Assignment:
The answer must be the complete listing, copied exactly.

Exercise data:

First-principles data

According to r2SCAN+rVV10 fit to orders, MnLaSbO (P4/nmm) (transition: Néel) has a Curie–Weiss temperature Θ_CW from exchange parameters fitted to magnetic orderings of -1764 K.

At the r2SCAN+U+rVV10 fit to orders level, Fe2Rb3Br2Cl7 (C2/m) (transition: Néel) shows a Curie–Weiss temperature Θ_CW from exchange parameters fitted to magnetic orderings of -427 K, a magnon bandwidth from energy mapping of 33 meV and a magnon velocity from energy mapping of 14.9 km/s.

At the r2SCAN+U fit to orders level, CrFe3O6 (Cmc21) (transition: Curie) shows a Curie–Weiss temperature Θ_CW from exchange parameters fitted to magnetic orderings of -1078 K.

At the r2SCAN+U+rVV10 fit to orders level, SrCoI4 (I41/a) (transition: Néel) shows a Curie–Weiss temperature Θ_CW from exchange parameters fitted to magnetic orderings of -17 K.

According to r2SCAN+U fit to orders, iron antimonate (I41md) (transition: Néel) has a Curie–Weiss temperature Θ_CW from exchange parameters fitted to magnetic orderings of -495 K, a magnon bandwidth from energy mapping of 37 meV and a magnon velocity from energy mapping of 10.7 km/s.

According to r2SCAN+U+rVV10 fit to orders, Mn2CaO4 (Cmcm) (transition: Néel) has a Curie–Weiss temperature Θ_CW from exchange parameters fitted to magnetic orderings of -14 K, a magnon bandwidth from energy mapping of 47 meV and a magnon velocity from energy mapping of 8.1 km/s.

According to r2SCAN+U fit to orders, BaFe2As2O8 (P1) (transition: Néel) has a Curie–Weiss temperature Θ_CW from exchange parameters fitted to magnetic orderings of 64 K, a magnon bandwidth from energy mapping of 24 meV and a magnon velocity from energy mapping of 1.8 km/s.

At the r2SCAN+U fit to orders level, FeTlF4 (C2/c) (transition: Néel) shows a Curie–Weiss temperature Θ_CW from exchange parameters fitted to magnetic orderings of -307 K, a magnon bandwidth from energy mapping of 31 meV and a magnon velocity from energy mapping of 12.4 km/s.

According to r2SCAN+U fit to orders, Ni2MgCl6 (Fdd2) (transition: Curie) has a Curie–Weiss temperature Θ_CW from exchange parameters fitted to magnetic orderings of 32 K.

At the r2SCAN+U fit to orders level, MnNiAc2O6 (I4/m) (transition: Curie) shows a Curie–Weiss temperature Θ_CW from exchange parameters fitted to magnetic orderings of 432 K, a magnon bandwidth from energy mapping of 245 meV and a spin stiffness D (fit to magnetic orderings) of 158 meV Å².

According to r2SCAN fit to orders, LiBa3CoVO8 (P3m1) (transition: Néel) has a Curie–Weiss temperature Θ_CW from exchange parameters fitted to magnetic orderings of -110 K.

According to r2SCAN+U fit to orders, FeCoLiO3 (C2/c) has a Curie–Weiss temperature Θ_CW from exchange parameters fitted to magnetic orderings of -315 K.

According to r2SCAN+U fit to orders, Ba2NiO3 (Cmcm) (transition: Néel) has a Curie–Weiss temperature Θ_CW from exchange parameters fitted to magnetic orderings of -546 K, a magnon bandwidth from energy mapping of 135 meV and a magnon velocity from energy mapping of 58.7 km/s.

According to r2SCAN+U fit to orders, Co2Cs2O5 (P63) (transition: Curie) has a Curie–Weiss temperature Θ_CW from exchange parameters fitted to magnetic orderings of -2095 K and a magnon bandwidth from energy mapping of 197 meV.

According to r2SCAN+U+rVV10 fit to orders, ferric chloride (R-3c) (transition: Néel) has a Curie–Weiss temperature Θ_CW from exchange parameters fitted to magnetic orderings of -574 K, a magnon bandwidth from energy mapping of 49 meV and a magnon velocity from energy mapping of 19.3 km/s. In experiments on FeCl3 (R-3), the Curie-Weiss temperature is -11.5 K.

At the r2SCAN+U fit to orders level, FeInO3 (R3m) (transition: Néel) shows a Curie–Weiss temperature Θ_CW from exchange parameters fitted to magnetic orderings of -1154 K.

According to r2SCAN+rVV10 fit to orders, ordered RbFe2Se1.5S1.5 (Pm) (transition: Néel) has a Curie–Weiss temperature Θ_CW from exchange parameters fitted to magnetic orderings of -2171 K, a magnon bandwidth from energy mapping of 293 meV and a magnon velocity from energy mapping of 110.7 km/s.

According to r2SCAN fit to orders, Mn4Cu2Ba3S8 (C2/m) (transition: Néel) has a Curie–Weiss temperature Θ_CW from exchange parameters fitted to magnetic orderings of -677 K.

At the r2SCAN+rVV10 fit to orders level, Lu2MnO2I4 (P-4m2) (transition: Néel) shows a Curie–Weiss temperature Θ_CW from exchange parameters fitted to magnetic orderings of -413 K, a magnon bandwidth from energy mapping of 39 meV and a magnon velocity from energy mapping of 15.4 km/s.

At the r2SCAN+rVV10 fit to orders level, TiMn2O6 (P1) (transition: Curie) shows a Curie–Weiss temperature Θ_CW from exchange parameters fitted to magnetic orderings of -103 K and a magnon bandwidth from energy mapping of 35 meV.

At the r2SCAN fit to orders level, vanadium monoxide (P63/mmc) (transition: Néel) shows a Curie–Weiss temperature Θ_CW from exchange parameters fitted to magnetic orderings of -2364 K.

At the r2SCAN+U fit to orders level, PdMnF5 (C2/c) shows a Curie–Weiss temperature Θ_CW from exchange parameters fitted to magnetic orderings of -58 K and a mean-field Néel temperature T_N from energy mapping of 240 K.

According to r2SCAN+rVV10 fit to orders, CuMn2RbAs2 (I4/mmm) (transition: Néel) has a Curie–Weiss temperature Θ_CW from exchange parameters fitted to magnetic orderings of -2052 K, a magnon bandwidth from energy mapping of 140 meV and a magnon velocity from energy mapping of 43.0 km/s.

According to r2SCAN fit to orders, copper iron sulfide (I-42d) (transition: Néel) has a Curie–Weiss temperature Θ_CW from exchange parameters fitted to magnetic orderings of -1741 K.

Written reply:
First-principles data

According to r2SCAN+rVV10 fit to orders, MnLaSbO (P4/nmm) (transition: Néel) has a Curie–Weiss temperature Θ_CW from exchange parameters fitted to magnetic orderings of -1764 K.

At the r2SCAN+U+rVV10 fit to orders level, Fe2Rb3Br2Cl7 (C2/m) (transition: Néel) shows a Curie–Weiss temperature Θ_CW from exchange parameters fitted to magnetic orderings of -427 K, a magnon bandwidth from energy mapping of 33 meV and a magnon velocity from energy mapping of 14.9 km/s.

At the r2SCAN+U fit to orders level, CrFe3O6 (Cmc21) (transition: Curie) shows a Curie–Weiss temperature Θ_CW from exchange parameters fitted to magnetic orderings of -1078 K.

At the r2SCAN+U+rVV10 fit to orders level, SrCoI4 (I41/a) (transition: Néel) shows a Curie–Weiss temperature Θ_CW from exchange parameters fitted to magnetic orderings of -17 K.

According to r2SCAN+U fit to orders, iron antimonate (I41md) (transition: Néel) has a Curie–Weiss temperature Θ_CW from exchange parameters fitted to magnetic orderings of -495 K, a magnon bandwidth from energy mapping of 37 meV and a magnon velocity from energy mapping of 10.7 km/s.

According to r2SCAN+U+rVV10 fit to orders, Mn2CaO4 (Cmcm) (transition: Néel) has a Curie–Weiss temperature Θ_CW from exchange parameters fitted to magnetic orderings of -14 K, a magnon bandwidth from energy mapping of 47 meV and a magnon velocity from energy mapping of 8.1 km/s.

According to r2SCAN+U fit to orders, BaFe2As2O8 (P1) (transition: Néel) has a Curie–Weiss temperature Θ_CW from exchange parameters fitted to magnetic orderings of 64 K, a magnon bandwidth from energy mapping of 24 meV and a magnon velocity from energy mapping of 1.8 km/s.

At the r2SCAN+U fit to orders level, FeTlF4 (C2/c) (transition: Néel) shows a Curie–Weiss temperature Θ_CW from exchange parameters fitted to magnetic orderings of -307 K, a magnon bandwidth from energy mapping of 31 meV and a magnon velocity from energy mapping of 12.4 km/s.

According to r2SCAN+U fit to orders, Ni2MgCl6 (Fdd2) (transition: Curie) has a Curie–Weiss temperature Θ_CW from exchange parameters fitted to magnetic orderings of 32 K.

At the r2SCAN+U fit to orders level, MnNiAc2O6 (I4/m) (transition: Curie) shows a Curie–Weiss temperature Θ_CW from exchange parameters fitted to magnetic orderings of 432 K, a magnon bandwidth from energy mapping of 245 meV and a spin stiffness D (fit to magnetic orderings) of 158 meV Å².

According to r2SCAN fit to orders, LiBa3CoVO8 (P3m1) (transition: Néel) has a Curie–Weiss temperature Θ_CW from exchange parameters fitted to magnetic orderings of -110 K.

According to r2SCAN+U fit to orders, FeCoLiO3 (C2/c) has a Curie–Weiss temperature Θ_CW from exchange parameters fitted to magnetic orderings of -315 K.

According to r2SCAN+U fit to orders, Ba2NiO3 (Cmcm) (transition: Néel) has a Curie–Weiss temperature Θ_CW from exchange parameters fitted to magnetic orderings of -546 K, a magnon bandwidth from energy mapping of 135 meV and a magnon velocity from energy mapping of 58.7 km/s.

According to r2SCAN+U fit to orders, Co2Cs2O5 (P63) (transition: Curie) has a Curie–Weiss temperature Θ_CW from exchange parameters fitted to magnetic orderings of -2095 K and a magnon bandwidth from energy mapping of 197 meV.

According to r2SCAN+U+rVV10 fit to orders, ferric chloride (R-3c) (transition: Néel) has a Curie–Weiss temperature Θ_CW from exchange parameters fitted to magnetic orderings of -574 K, a magnon bandwidth from energy mapping of 49 meV and a magnon velocity from energy mapping of 19.3 km/s. In experiments on FeCl3 (R-3), the Curie-Weiss temperature is -11.5 K.

At the r2SCAN+U fit to orders level, FeInO3 (R3m) (transition: Néel) shows a Curie–Weiss temperature Θ_CW from exchange parameters fitted to magnetic orderings of -1154 K.

According to r2SCAN+rVV10 fit to orders, ordered RbFe2Se1.5S1.5 (Pm) (transition: Néel) has a Curie–Weiss temperature Θ_CW from exchange parameters fitted to magnetic orderings of -2171 K, a magnon bandwidth from energy mapping of 293 meV and a magnon velocity from energy mapping of 110.7 km/s.

According to r2SCAN fit to orders, Mn4Cu2Ba3S8 (C2/m) (transition: Néel) has a Curie–Weiss temperature Θ_CW from exchange parameters fitted to magnetic orderings of -677 K.

At the r2SCAN+rVV10 fit to orders level, Lu2MnO2I4 (P-4m2) (transition: Néel) shows a Curie–Weiss temperature Θ_CW from exchange parameters fitted to magnetic orderings of -413 K, a magnon bandwidth from energy mapping of 39 meV and a magnon velocity from energy mapping of 15.4 km/s.

At the r2SCAN+rVV10 fit to orders level, TiMn2O6 (P1) (transition: Curie) shows a Curie–Weiss temperature Θ_CW from exchange parameters fitted to magnetic orderings of -103 K and a magnon bandwidth from energy mapping of 35 meV.

At the r2SCAN fit to orders level, vanadium monoxide (P63/mmc) (transition: Néel) shows a Curie–Weiss temperature Θ_CW from exchange parameters fitted to magnetic orderings of -2364 K.

At the r2SCAN+U fit to orders level, PdMnF5 (C2/c) shows a Curie–Weiss temperature Θ_CW from exchange parameters fitted to magnetic orderings of -58 K and a mean-field Néel temperature T_N from energy mapping of 240 K.

According to r2SCAN+rVV10 fit to orders, CuMn2RbAs2 (I4/mmm) (transition: Néel) has a Curie–Weiss temperature Θ_CW from exchange parameters fitted to magnetic orderings of -2052 K, a magnon bandwidth from energy mapping of 140 meV and a magnon velocity from energy mapping of 43.0 km/s.

According to r2SCAN fit to orders, copper iron sulfide (I-42d) (transition: Néel) has a Curie–Weiss temperature Θ_CW from exchange parameters fitted to magnetic orderings of -1741 K.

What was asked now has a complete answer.